Only the lines from the start of the data through the one containing "28.0 ×10⁻¹⁶ Ω m²" belong in your answer; return them exactly.

Recorded data:
:::
Computed values

formula	symmetry	system	functional	remark	result
Y3Pd2	R-3	r2SCAN structure	LAK	a lower, magnetic state may exist	a-axis ρ₀λ figure of merit in the constant-mean-free-path approximation 31.4 ×10⁻¹⁶ Ω m²; (ρ₀λ)_c, constant mean free path 23.0 ×10⁻¹⁶ Ω m²; resistivity-mean free path product ρλ in the constant-λ approximation (from the orientationally averaged conductivity) 28.0 ×10⁻¹⁶ Ω m²
SrRu2Ge2	I4/mmm	r2SCAN structure	HSE	-	a-axis ρ₀λ figure of merit in the constant-mean-free-path approximation 33.0 ×10⁻¹⁶ Ω m²; (ρ₀λ)_c, constant mean free path 33.1 ×10⁻¹⁶ Ω m²; resistivity-mean free path product ρλ in the constant-λ approximation (from the orientationally averaged conductivity) 33.1 ×10⁻¹⁶ Ω m²
L12 Rh3Ta	-	r2SCAN structure	r2SCAN + spin-orbit coupling	-	ρ₀λ product (constant mean free path approximation) 10.1 ×10⁻¹⁶ Ω m²
shandite-type Pb2Rh3Se2	-	r2SCAN structure	r²SCAN	-	a-axis ρ₀λ figure of merit in the constant-mean-free-path approximation 23.9 ×10⁻¹⁶ Ω m²; (ρ₀λ)_c, constant mean free path 33.4 ×10⁻¹⁶ Ω m²; resistivity-mean free path product ρλ in the constant-λ approximation (from the orientationally averaged conductivity) 26.4 ×10⁻¹⁶ Ω m²
tetragonal InPd2Lu2	P4/mbm	r2SCAN structure	HSE	-	a-axis ρ₀λ figure of merit in the constant-mean-free-path approximation 31.5 ×10⁻¹⁶ Ω m²; (ρ₀λ)_c, constant mean free path 15.6 ×10⁻¹⁶ Ω m²; resistivity-mean free path product ρλ in the constant-λ approximation (from the orientationally averaged conductivity) 23.5 ×10⁻¹⁶ Ω m²
CrB-type CaSi	-	-	LAK	not checked against measurements	a-axis ρ₀λ figure of merit in the constant-mean-free-path approximation 34.5 ×10⁻¹⁶ Ω m²; product of bulk resistivity and electron mean free path for current along b, with constant mean free path 62.0 ×10⁻¹⁶ Ω m²; (ρ₀λ)_c, constant mean free path 25.4 ×10⁻¹⁶ Ω m²; product of bulk resistivity and electron mean free path, averaged over current directions, with constant mean free path 35.5 ×10⁻¹⁶ Ω m²
LiIrIn2	Fm-3m	r2SCAN structure	r2SCAN + spin-orbit coupling	-	ρ₀λ product (constant mean free path approximation) 10.2 ×10⁻¹⁶ Ω m²
orthorhombic GaRhY	Pnma	r2SCAN structure, axes b < a < c	LAK	-	a-axis ρ₀λ figure of merit in the constant-mean-free-path approximation 15.4 ×10⁻¹⁶ Ω m²; product of bulk resistivity and electron mean free path for current along b, with constant mean free path 9.62 ×10⁻¹⁶ Ω m²; (ρ₀λ)_c, constant mean free path 52.5 ×10⁻¹⁶ Ω m²; resistivity-mean free path product ρλ in the constant-λ approximation (from the orientationally averaged conductivity) 16.0 ×10⁻¹⁶ Ω m²
half-Heusler CuMgSb	F-43m	r2SCAN structure	r²SCAN	-	ρ₀λ product (constant mean free path approximation) 61.0 ×10⁻¹⁶ Ω m²
hexagonal TiBaS3	P63/mmc	r2SCAN structure	LAK	its Fermi surface is small, so slight doping could change this greatly; it has a gap, or nearly one, in some functional, so may be no metal	a-axis ρ₀λ figure of merit in the constant-mean-free-path approximation 892 ×10⁻¹⁶ Ω m²; (ρ₀λ)_c, constant mean free path 1070 ×10⁻¹⁶ Ω m²; resistivity-mean free path product ρλ in the constant-λ approximation (from the orientationally averaged conductivity) 944 ×10⁻¹⁶ Ω m²
tetragonal Sr3Li2	P42/mnm	r2SCAN structure	LAK	the structure isn't fully relaxed	a-axis ρ₀λ figure of merit in the constant-mean-free-path approximation 35.4 ×10⁻¹⁶ Ω m²; (ρ₀λ)_c, constant mean free path 30.9 ×10⁻¹⁶ Ω m²; resistivity-mean free path product ρλ in the constant-λ approximation (from the orientationally averaged conductivity) 33.8 ×10⁻¹⁶ Ω m²
B19 RhMo	-	-	RPBE	not checked against measurements; the lattice has imaginary phonons at 295 K in one or more functionals	a-axis ρ₀λ figure of merit in the constant-mean-free-path approximation 6.77 ×10⁻¹⁶ Ω m²; product of bulk resistivity and electron mean free path for current along b, with constant mean free path 5.42 ×10⁻¹⁶ Ω m²; (ρ₀λ)_c, constant mean free path 7.81 ×10⁻¹⁶ Ω m²; product of bulk resistivity and electron mean free path, averaged over current directions, with constant mean free path 6.52 ×10⁻¹⁶ Ω m²
L12 Rh3V	-	r2SCAN structure	GGA-PBEsol	-	ρ₀λ product (constant mean free path approximation) 9.14 ×10⁻¹⁶ Ω m²
tetragonal Rh2SrP2	I4/mmm	r2SCAN structure	GGA-PBEsol	-	a-axis ρ₀λ figure of merit in the constant-mean-free-path approximation 12.9 ×10⁻¹⁶ Ω m²; (ρ₀λ)_c, constant mean free path 16.0 ×10⁻¹⁶ Ω m²; resistivity-mean free path product ρλ in the constant-λ approximation (from the orientationally averaged conductivity) 13.8 ×10⁻¹⁶ Ω m²
orthorhombic BiSnK2	Pbcm	r2SCAN structure, axes c < a < b	HSE	without dispersion, so weakly bound layers or chains may lie too far apart; this method found a gap on its coarse mesh, which may be false	a-axis ρ₀λ figure of merit in the constant-mean-free-path approximation 847 ×10⁻¹⁶ Ω m²; product of bulk resistivity and electron mean free path for current along b, with constant mean free path 552 ×10⁻¹⁶ Ω m²; (ρ₀λ)_c, constant mean free path 30.6 ×10⁻¹⁶ Ω m²; resistivity-mean free path product ρλ in the constant-λ approximation (from the orientationally averaged conductivity) 84.1 ×10⁻¹⁶ Ω m²
BaNb4O6	P4/mmm	r2SCAN structure	r²SCAN	-	a-axis ρ₀λ figure of merit in the constant-mean-free-path approximation 22.9 ×10⁻¹⁶ Ω m²; (ρ₀λ)_c, constant mean free path 26.6 ×10⁻¹⁶ Ω m²; resistivity-mean free path product ρλ in the constant-λ approximation (from the orientationally averaged conductivity) 24.0 ×10⁻¹⁶ Ω m²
:::
§ **RESPONSE AREA**:
Computed values

formula	symmetry	system	functional	remark	result
Y3Pd2	R-3	r2SCAN structure	LAK	a lower, magnetic state may exist	a-axis ρ₀λ figure of merit in the constant-mean-free-path approximation 31.4 ×10⁻¹⁶ Ω m²; (ρ₀λ)_c, constant mean free path 23.0 ×10⁻¹⁶ Ω m²; resistivity-mean free path product ρλ in the constant-λ approximation (from the orientationally averaged conductivity) 28.0 ×10⁻¹⁶ Ω m²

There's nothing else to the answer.